### EXERCISE REQUIREMENTS:
Lift out, unaltered, the lines of the material below between the line holding "According to ML-r2SCAN+rVV10 with HSE06 band edges, Cr(110)" and the line holding "At the ML-r²SCAN level, trigonal", counting both.
━━ DATA
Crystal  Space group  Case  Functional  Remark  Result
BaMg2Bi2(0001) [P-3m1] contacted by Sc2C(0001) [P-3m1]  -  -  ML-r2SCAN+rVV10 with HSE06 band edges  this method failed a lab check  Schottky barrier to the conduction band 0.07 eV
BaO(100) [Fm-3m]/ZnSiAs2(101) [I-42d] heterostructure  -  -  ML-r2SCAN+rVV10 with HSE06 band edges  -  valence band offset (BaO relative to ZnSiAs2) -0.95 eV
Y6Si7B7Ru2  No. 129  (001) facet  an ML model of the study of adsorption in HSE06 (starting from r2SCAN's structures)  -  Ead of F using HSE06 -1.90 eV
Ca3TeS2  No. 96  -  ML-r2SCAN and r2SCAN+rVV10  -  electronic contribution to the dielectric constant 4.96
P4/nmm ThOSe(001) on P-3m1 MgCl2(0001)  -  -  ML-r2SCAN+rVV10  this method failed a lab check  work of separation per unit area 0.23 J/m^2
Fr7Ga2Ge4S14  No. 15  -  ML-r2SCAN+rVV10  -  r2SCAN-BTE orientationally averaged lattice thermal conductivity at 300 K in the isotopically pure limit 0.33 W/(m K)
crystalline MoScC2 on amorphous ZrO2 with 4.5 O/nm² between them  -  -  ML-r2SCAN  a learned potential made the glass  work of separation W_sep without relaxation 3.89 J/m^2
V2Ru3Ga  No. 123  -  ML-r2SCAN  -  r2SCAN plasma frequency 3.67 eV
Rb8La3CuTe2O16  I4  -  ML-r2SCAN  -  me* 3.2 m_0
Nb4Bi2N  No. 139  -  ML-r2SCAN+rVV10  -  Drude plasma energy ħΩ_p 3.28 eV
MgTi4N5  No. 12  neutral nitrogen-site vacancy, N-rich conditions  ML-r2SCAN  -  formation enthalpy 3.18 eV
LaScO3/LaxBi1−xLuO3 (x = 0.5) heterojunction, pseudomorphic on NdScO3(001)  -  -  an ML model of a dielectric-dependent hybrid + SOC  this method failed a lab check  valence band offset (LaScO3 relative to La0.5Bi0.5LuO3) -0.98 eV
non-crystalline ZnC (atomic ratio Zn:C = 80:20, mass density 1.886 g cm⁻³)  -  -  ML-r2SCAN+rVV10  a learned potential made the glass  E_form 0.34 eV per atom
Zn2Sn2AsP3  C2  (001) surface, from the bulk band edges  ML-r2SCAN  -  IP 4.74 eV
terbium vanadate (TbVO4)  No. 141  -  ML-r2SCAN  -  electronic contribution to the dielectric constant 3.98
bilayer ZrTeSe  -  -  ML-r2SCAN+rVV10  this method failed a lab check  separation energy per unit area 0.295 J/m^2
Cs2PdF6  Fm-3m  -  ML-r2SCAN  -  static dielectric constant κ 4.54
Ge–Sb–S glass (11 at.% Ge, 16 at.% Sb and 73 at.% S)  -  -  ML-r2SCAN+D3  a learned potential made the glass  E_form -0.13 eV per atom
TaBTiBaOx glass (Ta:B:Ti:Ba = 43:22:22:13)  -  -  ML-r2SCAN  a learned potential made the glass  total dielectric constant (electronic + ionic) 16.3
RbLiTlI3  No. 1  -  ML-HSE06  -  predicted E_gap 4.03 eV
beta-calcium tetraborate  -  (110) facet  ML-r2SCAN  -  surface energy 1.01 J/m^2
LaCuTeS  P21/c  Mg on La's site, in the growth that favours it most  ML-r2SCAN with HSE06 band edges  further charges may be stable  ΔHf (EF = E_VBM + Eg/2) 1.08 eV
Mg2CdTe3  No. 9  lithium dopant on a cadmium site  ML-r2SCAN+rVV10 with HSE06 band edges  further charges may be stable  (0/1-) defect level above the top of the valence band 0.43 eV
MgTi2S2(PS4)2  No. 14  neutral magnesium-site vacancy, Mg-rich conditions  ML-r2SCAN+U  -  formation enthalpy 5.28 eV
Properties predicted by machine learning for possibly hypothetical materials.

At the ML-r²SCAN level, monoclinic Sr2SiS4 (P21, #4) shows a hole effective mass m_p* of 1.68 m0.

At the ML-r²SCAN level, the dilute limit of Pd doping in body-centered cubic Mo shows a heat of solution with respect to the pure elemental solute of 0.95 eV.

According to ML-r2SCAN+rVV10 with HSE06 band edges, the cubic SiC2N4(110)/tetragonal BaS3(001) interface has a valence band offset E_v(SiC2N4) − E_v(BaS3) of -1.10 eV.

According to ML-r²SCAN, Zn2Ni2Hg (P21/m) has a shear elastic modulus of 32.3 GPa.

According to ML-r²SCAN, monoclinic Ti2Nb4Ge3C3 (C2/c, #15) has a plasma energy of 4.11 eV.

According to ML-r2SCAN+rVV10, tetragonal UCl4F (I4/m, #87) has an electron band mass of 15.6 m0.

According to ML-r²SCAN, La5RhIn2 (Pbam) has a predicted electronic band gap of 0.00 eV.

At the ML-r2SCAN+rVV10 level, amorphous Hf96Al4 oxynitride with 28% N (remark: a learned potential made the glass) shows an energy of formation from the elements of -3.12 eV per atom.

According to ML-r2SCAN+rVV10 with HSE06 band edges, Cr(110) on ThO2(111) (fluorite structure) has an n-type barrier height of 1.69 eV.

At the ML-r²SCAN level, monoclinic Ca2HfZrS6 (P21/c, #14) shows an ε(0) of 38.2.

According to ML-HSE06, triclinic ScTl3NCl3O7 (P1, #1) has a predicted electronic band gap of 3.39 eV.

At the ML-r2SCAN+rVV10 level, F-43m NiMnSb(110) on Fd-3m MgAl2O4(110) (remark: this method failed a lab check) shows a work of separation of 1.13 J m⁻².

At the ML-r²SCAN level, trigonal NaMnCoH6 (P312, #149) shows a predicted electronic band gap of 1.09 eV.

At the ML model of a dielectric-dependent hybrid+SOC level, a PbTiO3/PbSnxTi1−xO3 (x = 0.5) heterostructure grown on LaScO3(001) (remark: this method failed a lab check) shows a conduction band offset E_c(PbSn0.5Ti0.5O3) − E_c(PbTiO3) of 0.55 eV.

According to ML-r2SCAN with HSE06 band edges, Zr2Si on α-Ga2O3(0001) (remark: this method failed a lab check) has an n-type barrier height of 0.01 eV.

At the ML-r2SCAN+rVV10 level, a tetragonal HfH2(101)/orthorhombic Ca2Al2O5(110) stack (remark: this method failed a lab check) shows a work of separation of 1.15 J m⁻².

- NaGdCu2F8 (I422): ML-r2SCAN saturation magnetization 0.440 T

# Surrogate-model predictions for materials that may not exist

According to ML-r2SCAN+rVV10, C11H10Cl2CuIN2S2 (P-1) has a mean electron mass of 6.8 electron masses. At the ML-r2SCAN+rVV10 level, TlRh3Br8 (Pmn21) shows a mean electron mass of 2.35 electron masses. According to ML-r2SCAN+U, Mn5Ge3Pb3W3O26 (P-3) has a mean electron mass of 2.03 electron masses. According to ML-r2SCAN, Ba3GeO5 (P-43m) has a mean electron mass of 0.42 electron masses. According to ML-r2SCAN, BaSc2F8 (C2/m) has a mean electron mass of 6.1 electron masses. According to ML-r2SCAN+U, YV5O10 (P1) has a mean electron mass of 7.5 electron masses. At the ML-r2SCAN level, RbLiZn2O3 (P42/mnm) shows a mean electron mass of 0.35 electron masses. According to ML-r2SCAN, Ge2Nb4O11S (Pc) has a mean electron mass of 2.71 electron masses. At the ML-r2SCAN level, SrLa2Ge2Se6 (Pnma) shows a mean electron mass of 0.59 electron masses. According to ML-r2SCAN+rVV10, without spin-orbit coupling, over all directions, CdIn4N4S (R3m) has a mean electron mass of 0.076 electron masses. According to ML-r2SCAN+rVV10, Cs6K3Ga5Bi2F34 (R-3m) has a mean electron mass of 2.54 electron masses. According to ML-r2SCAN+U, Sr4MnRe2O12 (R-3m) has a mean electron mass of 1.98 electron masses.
━━━━
### RESPONSE:
According to ML-r2SCAN+rVV10 with HSE06 band edges, Cr(110) on ThO2(111) (fluorite structure) has an n-type barrier height of 1.69 eV.

At the ML-r²SCAN level, monoclinic Ca2HfZrS6 (P21/c, #14) shows an ε(0) of 38.2.

According to ML-HSE06, triclinic ScTl3NCl3O7 (P1, #1) has a predicted electronic band gap of 3.39 eV.

At the ML-r2SCAN+rVV10 level, F-43m NiMnSb(110) on Fd-3m MgAl2O4(110) (remark: this method failed a lab check) shows a work of separation of 1.13 J m⁻².

At the ML-r²SCAN level, trigonal NaMnCoH6 (P312, #149) shows a predicted electronic band gap of 1.09 eV.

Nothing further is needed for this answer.